▶ Problem to work on
Print the data that follows exactly as it stands, from its first line through the line containing "0.156 m_e & - \\", and stop there.

┌─ Provided information

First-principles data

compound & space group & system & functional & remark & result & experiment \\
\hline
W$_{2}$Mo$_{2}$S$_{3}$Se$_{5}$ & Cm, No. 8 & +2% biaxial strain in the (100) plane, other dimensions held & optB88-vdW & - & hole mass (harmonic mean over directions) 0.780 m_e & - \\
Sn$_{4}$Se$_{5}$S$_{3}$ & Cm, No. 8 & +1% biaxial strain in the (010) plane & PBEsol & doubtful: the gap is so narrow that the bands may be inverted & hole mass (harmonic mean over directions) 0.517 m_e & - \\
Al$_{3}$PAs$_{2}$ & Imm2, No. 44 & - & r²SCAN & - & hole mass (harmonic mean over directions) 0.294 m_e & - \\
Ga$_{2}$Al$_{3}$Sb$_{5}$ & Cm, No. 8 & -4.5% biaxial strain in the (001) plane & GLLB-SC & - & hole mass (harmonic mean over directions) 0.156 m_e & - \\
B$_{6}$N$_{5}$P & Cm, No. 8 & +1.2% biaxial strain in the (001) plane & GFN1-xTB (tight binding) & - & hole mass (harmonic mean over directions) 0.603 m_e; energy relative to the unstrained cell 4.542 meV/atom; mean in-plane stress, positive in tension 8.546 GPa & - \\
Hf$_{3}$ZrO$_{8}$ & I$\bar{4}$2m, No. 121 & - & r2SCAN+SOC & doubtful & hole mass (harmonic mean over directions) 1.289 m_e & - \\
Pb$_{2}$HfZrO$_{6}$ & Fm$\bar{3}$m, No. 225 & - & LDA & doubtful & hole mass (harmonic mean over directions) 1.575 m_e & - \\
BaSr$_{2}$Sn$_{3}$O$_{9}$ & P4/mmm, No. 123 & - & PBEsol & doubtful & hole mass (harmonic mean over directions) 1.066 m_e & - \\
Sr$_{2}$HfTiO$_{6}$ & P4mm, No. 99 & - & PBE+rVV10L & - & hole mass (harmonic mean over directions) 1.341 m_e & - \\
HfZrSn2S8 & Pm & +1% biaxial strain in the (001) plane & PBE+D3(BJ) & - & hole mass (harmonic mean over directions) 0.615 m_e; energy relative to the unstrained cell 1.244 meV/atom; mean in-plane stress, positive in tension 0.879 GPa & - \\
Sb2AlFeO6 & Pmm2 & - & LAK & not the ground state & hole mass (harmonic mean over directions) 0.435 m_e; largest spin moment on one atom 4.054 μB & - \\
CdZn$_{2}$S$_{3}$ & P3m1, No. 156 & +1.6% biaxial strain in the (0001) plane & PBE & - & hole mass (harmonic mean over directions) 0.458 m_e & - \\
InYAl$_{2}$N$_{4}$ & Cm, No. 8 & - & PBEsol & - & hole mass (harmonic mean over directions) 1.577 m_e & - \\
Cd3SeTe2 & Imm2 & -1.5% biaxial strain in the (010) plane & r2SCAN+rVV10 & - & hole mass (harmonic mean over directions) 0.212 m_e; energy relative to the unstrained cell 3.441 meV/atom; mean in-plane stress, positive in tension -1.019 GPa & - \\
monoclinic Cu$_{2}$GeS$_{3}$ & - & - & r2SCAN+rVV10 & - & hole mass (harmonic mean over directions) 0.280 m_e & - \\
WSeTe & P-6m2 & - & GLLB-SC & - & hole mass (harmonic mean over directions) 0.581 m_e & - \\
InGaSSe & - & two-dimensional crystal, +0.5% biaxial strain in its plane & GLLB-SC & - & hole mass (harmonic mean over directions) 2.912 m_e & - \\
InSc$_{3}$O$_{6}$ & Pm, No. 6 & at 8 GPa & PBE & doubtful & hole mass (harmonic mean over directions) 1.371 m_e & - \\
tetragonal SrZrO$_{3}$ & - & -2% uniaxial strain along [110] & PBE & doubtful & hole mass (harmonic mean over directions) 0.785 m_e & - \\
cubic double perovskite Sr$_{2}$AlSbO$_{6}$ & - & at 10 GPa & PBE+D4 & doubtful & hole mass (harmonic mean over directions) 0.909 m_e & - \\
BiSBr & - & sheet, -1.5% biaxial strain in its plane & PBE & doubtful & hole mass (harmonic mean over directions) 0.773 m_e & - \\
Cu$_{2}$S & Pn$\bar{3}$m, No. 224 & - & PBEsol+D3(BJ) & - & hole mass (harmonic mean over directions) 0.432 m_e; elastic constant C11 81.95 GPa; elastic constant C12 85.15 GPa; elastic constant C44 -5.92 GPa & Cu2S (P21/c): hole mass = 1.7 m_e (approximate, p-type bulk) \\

└─

▶ Reply to the task
First-principles data

compound & space group & system & functional & remark & result & experiment \\
\hline
W$_{2}$Mo$_{2}$S$_{3}$Se$_{5}$ & Cm, No. 8 & +2% biaxial strain in the (100) plane, other dimensions held & optB88-vdW & - & hole mass (harmonic mean over directions) 0.780 m_e & - \\
Sn$_{4}$Se$_{5}$S$_{3}$ & Cm, No. 8 & +1% biaxial strain in the (010) plane & PBEsol & doubtful: the gap is so narrow that the bands may be inverted & hole mass (harmonic mean over directions) 0.517 m_e & - \\
Al$_{3}$PAs$_{2}$ & Imm2, No. 44 & - & r²SCAN & - & hole mass (harmonic mean over directions) 0.294 m_e & - \\
Ga$_{2}$Al$_{3}$Sb$_{5}$ & Cm, No. 8 & -4.5% biaxial strain in the (001) plane & GLLB-SC & - & hole mass (harmonic mean over directions) 0.156 m_e & - \\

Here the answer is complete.